Reproduce verbatim the lines of the material below, starting at the line with "2.209 10⁵ m/s |" and ending at the line with "0.347 states/eV per atom |", both inclusive; skip the rest.
* * * * * * *
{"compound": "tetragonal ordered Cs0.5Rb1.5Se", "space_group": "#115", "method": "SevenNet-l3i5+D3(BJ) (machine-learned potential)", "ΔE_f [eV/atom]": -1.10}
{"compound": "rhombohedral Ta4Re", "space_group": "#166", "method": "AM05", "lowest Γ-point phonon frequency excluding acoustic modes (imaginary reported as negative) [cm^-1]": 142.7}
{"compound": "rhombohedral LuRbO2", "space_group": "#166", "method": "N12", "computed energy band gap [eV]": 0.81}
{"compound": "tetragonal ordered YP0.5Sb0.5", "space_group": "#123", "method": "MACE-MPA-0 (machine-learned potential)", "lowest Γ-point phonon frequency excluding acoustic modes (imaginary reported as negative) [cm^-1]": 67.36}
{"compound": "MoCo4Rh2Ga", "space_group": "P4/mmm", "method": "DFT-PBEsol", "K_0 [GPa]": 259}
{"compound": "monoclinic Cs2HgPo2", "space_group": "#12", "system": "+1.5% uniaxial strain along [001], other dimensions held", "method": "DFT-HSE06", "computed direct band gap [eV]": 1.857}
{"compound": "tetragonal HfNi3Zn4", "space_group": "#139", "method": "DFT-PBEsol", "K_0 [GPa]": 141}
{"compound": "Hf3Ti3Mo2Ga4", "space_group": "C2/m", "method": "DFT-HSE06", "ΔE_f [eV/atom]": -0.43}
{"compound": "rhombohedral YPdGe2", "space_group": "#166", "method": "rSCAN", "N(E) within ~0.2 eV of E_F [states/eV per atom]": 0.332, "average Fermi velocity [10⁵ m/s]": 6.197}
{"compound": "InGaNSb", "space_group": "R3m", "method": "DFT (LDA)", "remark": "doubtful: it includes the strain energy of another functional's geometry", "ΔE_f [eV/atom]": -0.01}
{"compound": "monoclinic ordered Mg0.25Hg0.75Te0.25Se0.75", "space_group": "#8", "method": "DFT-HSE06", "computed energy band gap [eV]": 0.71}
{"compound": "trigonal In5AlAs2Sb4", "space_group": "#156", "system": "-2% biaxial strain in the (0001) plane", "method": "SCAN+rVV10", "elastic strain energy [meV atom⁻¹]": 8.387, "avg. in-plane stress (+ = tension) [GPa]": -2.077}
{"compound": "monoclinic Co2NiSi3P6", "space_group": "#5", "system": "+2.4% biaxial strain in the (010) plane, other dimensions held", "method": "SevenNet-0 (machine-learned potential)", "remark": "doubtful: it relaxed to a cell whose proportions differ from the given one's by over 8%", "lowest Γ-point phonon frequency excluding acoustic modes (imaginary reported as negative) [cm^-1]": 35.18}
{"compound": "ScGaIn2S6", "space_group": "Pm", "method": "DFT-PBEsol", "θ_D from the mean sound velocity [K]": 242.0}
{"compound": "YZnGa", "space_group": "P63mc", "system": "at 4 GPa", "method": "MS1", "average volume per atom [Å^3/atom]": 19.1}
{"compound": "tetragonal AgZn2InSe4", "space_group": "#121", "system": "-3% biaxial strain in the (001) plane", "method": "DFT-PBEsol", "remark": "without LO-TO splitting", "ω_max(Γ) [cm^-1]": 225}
* * * * * * *
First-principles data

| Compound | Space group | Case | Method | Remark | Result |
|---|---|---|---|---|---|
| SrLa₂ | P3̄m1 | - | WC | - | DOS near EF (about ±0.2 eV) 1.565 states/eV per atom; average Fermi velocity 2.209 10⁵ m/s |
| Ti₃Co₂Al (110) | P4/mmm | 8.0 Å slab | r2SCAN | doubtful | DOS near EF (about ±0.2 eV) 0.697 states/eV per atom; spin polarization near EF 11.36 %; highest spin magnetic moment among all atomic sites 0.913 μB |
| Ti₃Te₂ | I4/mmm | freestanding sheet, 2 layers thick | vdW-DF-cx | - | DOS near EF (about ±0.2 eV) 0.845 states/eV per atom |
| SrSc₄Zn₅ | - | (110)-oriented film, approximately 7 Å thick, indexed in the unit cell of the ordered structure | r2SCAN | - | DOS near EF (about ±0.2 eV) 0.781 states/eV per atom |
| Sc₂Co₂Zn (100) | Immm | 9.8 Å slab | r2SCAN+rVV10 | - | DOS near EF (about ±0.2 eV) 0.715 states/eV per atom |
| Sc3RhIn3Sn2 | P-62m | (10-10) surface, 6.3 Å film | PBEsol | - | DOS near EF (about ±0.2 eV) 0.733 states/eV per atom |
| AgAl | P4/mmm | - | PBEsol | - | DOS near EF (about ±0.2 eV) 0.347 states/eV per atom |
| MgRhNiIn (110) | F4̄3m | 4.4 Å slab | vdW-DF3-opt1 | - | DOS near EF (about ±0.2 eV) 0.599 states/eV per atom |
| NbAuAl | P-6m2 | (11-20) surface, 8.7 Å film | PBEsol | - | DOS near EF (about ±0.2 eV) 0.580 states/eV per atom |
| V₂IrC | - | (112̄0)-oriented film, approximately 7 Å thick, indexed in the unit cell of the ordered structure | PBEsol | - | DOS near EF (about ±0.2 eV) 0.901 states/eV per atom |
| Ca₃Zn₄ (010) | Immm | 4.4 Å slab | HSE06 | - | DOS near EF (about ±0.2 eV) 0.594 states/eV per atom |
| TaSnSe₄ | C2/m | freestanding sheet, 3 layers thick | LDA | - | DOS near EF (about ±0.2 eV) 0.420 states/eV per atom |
* * * * * * *
- **REPLY TO THE TASK**
| SrLa₂ | P3̄m1 | - | WC | - | DOS near EF (about ±0.2 eV) 1.565 states/eV per atom; average Fermi velocity 2.209 10⁵ m/s |
| Ti₃Co₂Al (110) | P4/mmm | 8.0 Å slab | r2SCAN | doubtful | DOS near EF (about ±0.2 eV) 0.697 states/eV per atom; spin polarization near EF 11.36 %; highest spin magnetic moment among all atomic sites 0.913 μB |
| Ti₃Te₂ | I4/mmm | freestanding sheet, 2 layers thick | vdW-DF-cx | - | DOS near EF (about ±0.2 eV) 0.845 states/eV per atom |
| SrSc₄Zn₅ | - | (110)-oriented film, approximately 7 Å thick, indexed in the unit cell of the ordered structure | r2SCAN | - | DOS near EF (about ±0.2 eV) 0.781 states/eV per atom |
| Sc₂Co₂Zn (100) | Immm | 9.8 Å slab | r2SCAN+rVV10 | - | DOS near EF (about ±0.2 eV) 0.715 states/eV per atom |
| Sc3RhIn3Sn2 | P-62m | (10-10) surface, 6.3 Å film | PBEsol | - | DOS near EF (about ±0.2 eV) 0.733 states/eV per atom |
| AgAl | P4/mmm | - | PBEsol | - | DOS near EF (about ±0.2 eV) 0.347 states/eV per atom |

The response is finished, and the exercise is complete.